Copy the entries exactly, through the "N -8.807 1.017 10.864" line.

--- Data for the task Enclosed Below ---

Relaxed structures: I-42m Zr3GeO8(101) on P-3m1 CaMg2N2(0001)

3 cells of Zr3GeO8(101) on 8 of CaMg2N2(0001), with [11-1] along [1-100]; the film is strained by +2.4% and −3.6% in the plane and +0.9% along its normal. The learned potential PET-MAD placed the film on the substrate, for up to three pairs of terminations. DFT then relaxed up to 6 Å on each side of the interface, with the rest of the substrate held and the rest of the film rigid, and the same atoms of each slab alone.

The interface (24 Ca, 12 Ge, 48 Mg, 48 N, 96 O and 36 Zr atoms), relaxed in r2SCAN+rVV10:
264
Lattice="0 6.1023 0 -14.0926 0 0 0 0 50.4" pbc="T T F"
Mg -12.331 1.019 7.045
Mg -8.808 1.019 7.045
Mg -5.285 1.019 7.045
Mg -1.761 1.019 7.045
Mg -10.569 4.07 7.045
Mg -7.046 4.07 7.045
Mg -3.523 4.07 7.045
Mg 0 4.07 7.045
N -10.569 2.035 7.637
N -7.046 2.035 7.637
N -3.522 2.035 7.637
N 0.001 2.035 7.637
N -12.33 5.086 7.637
N -8.807 5.086 7.637
N -5.284 5.086 7.637
N -1.761 5.086 7.637
Ca -14.086 0.004 9.239
Ca -10.563 0.004 9.239
Ca -7.04 0.004 9.239
Ca -3.517 0.004 9.239
Ca -12.324 3.055 9.239
Ca -8.801 3.055 9.239
Ca -5.278 3.055 9.239
Ca -1.755 3.055 9.239
N -12.33 1.017 10.864
N -8.807 1.017 10.864
N -5.284 1.017 10.864
N -1.761 1.017 10.864
N -10.569 4.068 10.864
N -7.045 4.068 10.864
N -3.522 4.068 10.864
N 0.001 4.068 10.864
Mg -10.569 2.034 11.41
Mg -7.046 2.034 11.41
Mg -3.523 2.034 11.41
Mg 0.001 2.034 11.41
Mg -12.33 5.085 11.41
Mg -8.807 5.085 11.41
Mg -5.284 5.085 11.41
Mg -1.761 5.085 11.41
Mg -12.331 1.017 13.099
Mg -8.808 1.017 13.099
Mg -5.285 1.017 13.099
Mg -1.762 1.017 13.099
Mg -10.569 4.068 13.099
Mg -7.046 4.068 13.099
Mg -3.523 4.068 13.099
Mg 0 4.068 13.099
N -10.569 2.034 13.657
N -7.046 2.034 13.657
N -3.523 2.034 13.657
N 0 2.034 13.657
N -12.331 5.085 13.657
N -8.808 5.085 13.657
N -5.285 5.085 13.657
N -1.762 5.085 13.657
Ca -10.569 0 15.274
Ca -7.046 0 15.274
Ca -3.523 0 15.274
Ca 0 0 15.274
Ca -12.331 3.051 15.274
Ca -8.808 3.051 15.274
Ca -5.285 3.051 15.274
Ca -1.762 3.051 15.274
N -12.331 1.017 16.89
N -8.808 1.017 16.89
N -5.285 1.017 16.89
N -1.762 1.017 16.89
N -10.569 4.068 16.89
N -7.046 4.068 16.89
N -3.523 4.068 16.89
N 0 4.068 16.89
Mg -10.569 2.034 17.448
Mg -7.046 2.034 17.448
Mg -3.523 2.034 17.448
Mg 0 2.034 17.448
Mg -12.331 5.085 17.448
Mg -8.808 5.085 17.448
Mg -5.285 5.085 17.448
Mg -1.762 5.085 17.448
Mg -12.343 1.017 19.144
Mg -8.817 1.026 19.141
Mg -5.266 1.024 19.143
Mg -1.763 1.004 19.144
Mg -10.556 4.06 19.123
Mg -3.536 4.091 19.149
Mg -0.006 4.071 19.135
Mg -7.036 4.04 19.152
N -10.567 2.034 19.692
N -7.044 2 19.717
N -3.521 2.042 19.699
N -0.007 2.048 19.692
N -12.327 5.07 19.683
N -8.797 5.096 19.699
N -5.296 5.106 19.7
N -1.758 5.077 19.704
Ca -7.036 6.023 21.232
Ca 0.001 0.049 21.337
Ca -12.276 3.049 21.267
Ca -1.864 3.005 21.261
Ca -8.789 3.142 21.334
Ca -10.675 6.03 21.277
Ca -5.257 3.104 21.357
Ca -3.455 6.093 21.404
N -12.361 0.999 22.636
N -7.014 4.105 22.587
N -1.696 1.022 22.767
N -10.508 4.091 22.773
N -3.538 4.094 22.753
Mg -10.88 2.097 23.525
Mg -14.055 1.914 23.569
Mg -5.421 4.966 23.647
N -5.101 1.056 23.73
Mg -3.201 2.204 23.749
Mg -8.742 4.912 23.724
Mg -1.949 5.128 23.703
N -13.887 4.055 23.758
Mg -12.02 5.226 23.767
Mg -6.981 2.329 23.902
N -8.865 1.152 23.96
O -7.931 3.618 25.21
O -11.304 1.974 25.406
O -1.994 4.208 25.432
O -6.032 5.2 25.55
O -2.964 1.779 25.692
Zr -4.73 0.684 25.808
Zr -9.3 2.205 25.786
Zr -14.034 4.455 25.799
O -12.217 5.555 25.757
O -0.402 0.352 26.441
O -5.295 2.47 26.56
O -9.748 4.287 26.572
Zr -7.709 5.157 26.737
Zr -12.504 1.169 26.869
O -7.923 1.162 26.879
Zr -3.196 3.415 26.897
O -12.854 3.279 27.038
O -3.45 5.545 27.055
O -10.538 1.969 27.801
O -1.233 4.11 27.822
O -5.932 0.075 27.899
Zr -11.163 4.214 27.924
Zr -1.776 0.237 27.972
Zr -6.491 2.147 28.159
O -7.442 3.934 28.337
O -2.742 1.988 28.413
O -12.1 5.984 28.458
O -14.057 1.611 28.642
O -4.651 3.679 28.669
O -9.298 5.668 28.664
Ge -9.821 1.143 29.21
Ge -0.443 3.227 29.173
Ge -5.117 5.286 29.201
O -8.298 1.932 29.707
O -10.426 3.712 29.813
O -13.07 3.988 29.786
O -1.046 5.782 29.835
O -3.638 6.044 29.787
O -5.688 1.707 29.928
Zr -8.467 4.19 30.241
Zr -13.155 0.092 30.269
Zr -3.691 2.152 30.279
O -10.982 1.26 30.54
O -1.623 3.292 30.509
O -6.332 5.321 30.497
O -13.453 1.861 31.257
O -4.058 3.895 31.257
O -8.756 5.929 31.257
Zr -7.077 1.121 31.452
Zr -11.775 3.156 31.452
Zr -2.38 5.19 31.452
O -2.531 1.185 31.657
O -7.228 3.219 31.657
O -11.926 5.253 31.657
O -5.129 1.844 32.358
O -9.827 3.878 32.358
O -0.432 5.912 32.358
Zr -10.321 0.063 32.567
Zr -0.926 2.097 32.567
Zr -5.624 4.131 32.567
O -11.297 1.822 33.058
O -1.902 3.856 33.058
O -6.6 5.89 33.058
O -8.551 1.493 33.152
O -13.248 3.527 33.152
O -3.853 5.561 33.152
Ge -4.309 1.07 33.735
Ge -9.006 3.104 33.735
Ge -13.704 5.138 33.735
O -2.8 1.8 34.326
O -7.498 3.834 34.326
O -12.195 5.868 34.326
O -0.175 1.548 34.405
O -4.873 3.583 34.405
O -9.571 5.617 34.405
Zr -12.283 1.986 34.841
Zr -2.888 4.021 34.841
Zr -7.585 6.055 34.841
O -5.423 1.123 35.116
O -10.12 3.157 35.116
O -0.725 5.191 35.116
O -7.879 1.726 35.814
O -12.576 3.76 35.814
O -3.181 5.794 35.814
Zr -1.503 0.986 36.008
Zr -6.2 3.02 36.008
Zr -10.898 5.054 36.008
O -11.049 1.05 36.214
O -1.654 3.084 36.214
O -6.351 5.118 36.214
O -13.647 1.708 36.915
O -4.252 3.742 36.915
O -8.95 5.777 36.915
Zr -9.444 1.962 37.124
Zr -0.049 3.996 37.124
Zr -4.747 6.03 37.124
O -5.723 1.687 37.615
O -10.42 3.721 37.615
O -1.025 5.755 37.615
O -2.976 1.358 37.709
O -7.674 3.392 37.709
O -12.371 5.426 37.709
Ge -12.875 0.919 38.325
Ge -3.48 2.953 38.325
Ge -8.177 4.987 38.325
O -11.402 1.704 38.858
O -2.007 3.738 38.858
O -6.705 5.772 38.858
O -8.78 1.459 39.055
O -13.477 3.493 39.055
O -4.082 5.527 39.055
Zr -6.781 1.896 39.316
Zr -11.478 3.93 39.316
Zr -2.083 5.964 39.316
O -14.045 0.937 39.657
O -4.65 2.971 39.657
O -9.347 5.005 39.657
O -2.44 1.583 40.33
O -7.138 3.617 40.33
O -11.835 5.651 40.33
Zr -10.166 0.759 40.663
Zr -0.77 2.793 40.663
Zr -5.468 4.827 40.663
O -5.723 0.934 40.864
O -10.421 2.969 40.864
O -1.026 5.003 40.864
Zr -4.003 1.989 41.815
Zr -8.701 4.023 41.815
Zr -13.398 6.057 41.815
O -8.15 1.836 41.968
O -12.847 3.87 41.968
O -3.452 5.904 41.968
O -0.277 1.611 42.102
O -4.974 3.645 42.102
O -9.672 5.679 42.102
O -11.747 1.222 42.248
O -2.352 3.256 42.248
O -7.049 5.29 42.248
Ge -6.766 0.917 42.459
Ge -11.463 2.951 42.459
Ge -2.068 4.985 42.459
O -5.389 1.365 43.372
O -10.087 3.399 43.372
O -0.692 5.434 43.372

The strained slab of I-42m Zr3GeO8(101) alone (12 Ge, 96 O and 36 Zr atoms), relaxed in r2SCAN+rVV10:
144
Lattice="0 6.1023 0 -14.0926 0 0 0 0 32" pbc="T T F"
O -10.937 1.779 6.941
O -1.543 3.814 6.941
O -6.24 5.849 6.941
O -3.033 1.589 7.131
O -7.729 3.622 7.133
O -12.428 5.657 7.131
Zr -4.594 0.482 7.685
Zr -9.291 2.516 7.685
Zr -13.989 4.55 7.685
O -0.429 0.322 8.294
Zr -12.323 1.153 8.281
O -5.126 2.356 8.295
Zr -2.929 3.187 8.282
O -9.824 4.39 8.294
Zr -7.626 5.221 8.283
O -8.003 1.226 8.614
O -12.7 3.26 8.613
O -3.305 5.295 8.613
O -10.511 2.024 9.505
O -1.116 4.058 9.505
O -5.814 6.092 9.505
Zr -1.751 0.156 9.77
Zr -6.449 2.19 9.77
Zr -11.146 4.224 9.77
O -2.735 1.922 9.996
O -7.432 3.956 9.997
O -12.13 5.99 9.996
O -14.059 1.584 10.408
O -4.663 3.618 10.408
O -9.362 5.652 10.408
Ge -9.797 1.156 10.903
Ge -0.402 3.19 10.904
Ge -5.1 5.224 10.904
O -8.292 1.942 11.419
O -12.989 3.976 11.419
O -3.594 6.01 11.419
O -5.684 1.641 11.568
O -10.382 3.675 11.568
O -0.986 5.709 11.568
Zr -13.103 0.123 11.915
Zr -3.708 2.158 11.915
Zr -8.406 4.191 11.915
O -11.021 1.246 12.184
O -1.626 3.28 12.185
O -6.323 5.315 12.185
O -13.439 1.857 12.949
O -4.044 3.891 12.949
O -8.742 5.925 12.949
Zr -7.064 1.117 13.144
Zr -11.761 3.152 13.144
Zr -2.366 5.186 13.144
O -2.517 1.181 13.349
O -7.215 3.215 13.349
O -11.912 5.25 13.349
O -5.115 1.84 14.051
O -9.813 3.874 14.051
O -0.418 5.908 14.051
Zr -10.307 0.059 14.259
Zr -0.912 2.093 14.259
Zr -5.61 4.127 14.259
O -8.537 1.489 14.844
O -11.283 1.818 14.751
O -13.235 3.523 14.844
O -1.888 3.852 14.751
O -3.84 5.557 14.844
O -6.586 5.886 14.751
Ge -4.295 1.066 15.428
Ge -8.992 3.1 15.428
Ge -13.69 5.134 15.428
O -2.787 1.796 16.018
O -7.484 3.83 16.018
O -12.181 5.864 16.018
O -0.162 1.544 16.097
O -4.859 3.579 16.097
O -9.557 5.613 16.097
Zr -12.269 1.982 16.533
Zr -2.874 4.016 16.533
Zr -7.571 6.051 16.533
O -5.409 1.119 16.808
O -10.106 3.153 16.808
O -0.711 5.187 16.808
O -7.865 1.722 17.506
O -12.562 3.756 17.506
O -3.167 5.79 17.506
Zr -1.489 0.982 17.701
Zr -6.186 3.016 17.701
Zr -10.884 5.05 17.701
O -11.035 1.046 17.906
O -1.64 3.08 17.906
O -6.338 5.114 17.906
O -13.634 1.704 18.608
O -4.239 3.738 18.608
O -8.936 5.772 18.608
Zr -9.431 1.958 18.816
Zr -0.035 3.992 18.816
Zr -4.733 6.026 18.816
O -5.709 1.683 19.307
O -10.406 3.717 19.307
O -1.011 5.751 19.307
O -2.963 1.354 19.401
O -7.66 3.388 19.401
O -12.358 5.422 19.401
Ge -12.861 0.915 20.018
Ge -3.466 2.949 20.018
Ge -8.163 4.983 20.018
O -11.388 1.7 20.551
O -1.993 3.734 20.551
O -6.691 5.768 20.551
O -8.766 1.455 20.747
O -13.463 3.489 20.747
O -4.068 5.523 20.747
Zr -6.767 1.892 21.008
Zr -11.465 3.926 21.008
Zr -2.07 5.96 21.008
O -14.031 0.933 21.349
O -4.636 2.967 21.349
O -9.334 5.001 21.349
O -2.426 1.579 22.022
O -7.124 3.613 22.022
O -11.821 5.647 22.022
Zr -10.152 0.755 22.355
Zr -0.757 2.789 22.355
Zr -5.454 4.823 22.355
O -5.71 0.93 22.556
O -10.407 2.965 22.556
O -1.012 4.999 22.556
Zr -3.99 1.985 23.507
Zr -8.687 4.019 23.507
Zr -13.385 6.053 23.507
O -8.136 1.832 23.66
O -12.833 3.866 23.66
O -3.438 5.9 23.66
O -0.263 1.606 23.795
O -4.961 3.641 23.795
O -9.658 5.675 23.795
O -11.733 1.218 23.94
O -2.338 3.252 23.94
O -7.035 5.287 23.94
Ge -6.752 0.913 24.152
Ge -11.45 2.947 24.152
Ge -2.054 4.981 24.152
O -5.376 1.361 25.064
O -10.073 3.395 25.064
O -0.678 5.429 25.064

--- End of Enclosed Data for the task ---

Expected answer -
Relaxed structures: I-42m Zr3GeO8(101) on P-3m1 CaMg2N2(0001)

3 cells of Zr3GeO8(101) on 8 of CaMg2N2(0001), with [11-1] along [1-100]; the film is strained by +2.4% and −3.6% in the plane and +0.9% along its normal. The learned potential PET-MAD placed the film on the substrate, for up to three pairs of terminations. DFT then relaxed up to 6 Å on each side of the interface, with the rest of the substrate held and the rest of the film rigid, and the same atoms of each slab alone.

The interface (24 Ca, 12 Ge, 48 Mg, 48 N, 96 O and 36 Zr atoms), relaxed in r2SCAN+rVV10:
264
Lattice="0 6.1023 0 -14.0926 0 0 0 0 50.4" pbc="T T F"
Mg -12.331 1.019 7.045
Mg -8.808 1.019 7.045
Mg -5.285 1.019 7.045
Mg -1.761 1.019 7.045
Mg -10.569 4.07 7.045
Mg -7.046 4.07 7.045
Mg -3.523 4.07 7.045
Mg 0 4.07 7.045
N -10.569 2.035 7.637
N -7.046 2.035 7.637
N -3.522 2.035 7.637
N 0.001 2.035 7.637
N -12.33 5.086 7.637
N -8.807 5.086 7.637
N -5.284 5.086 7.637
N -1.761 5.086 7.637
Ca -14.086 0.004 9.239
Ca -10.563 0.004 9.239
Ca -7.04 0.004 9.239
Ca -3.517 0.004 9.239
Ca -12.324 3.055 9.239
Ca -8.801 3.055 9.239
Ca -5.278 3.055 9.239
Ca -1.755 3.055 9.239
N -12.33 1.017 10.864
N -8.807 1.017 10.864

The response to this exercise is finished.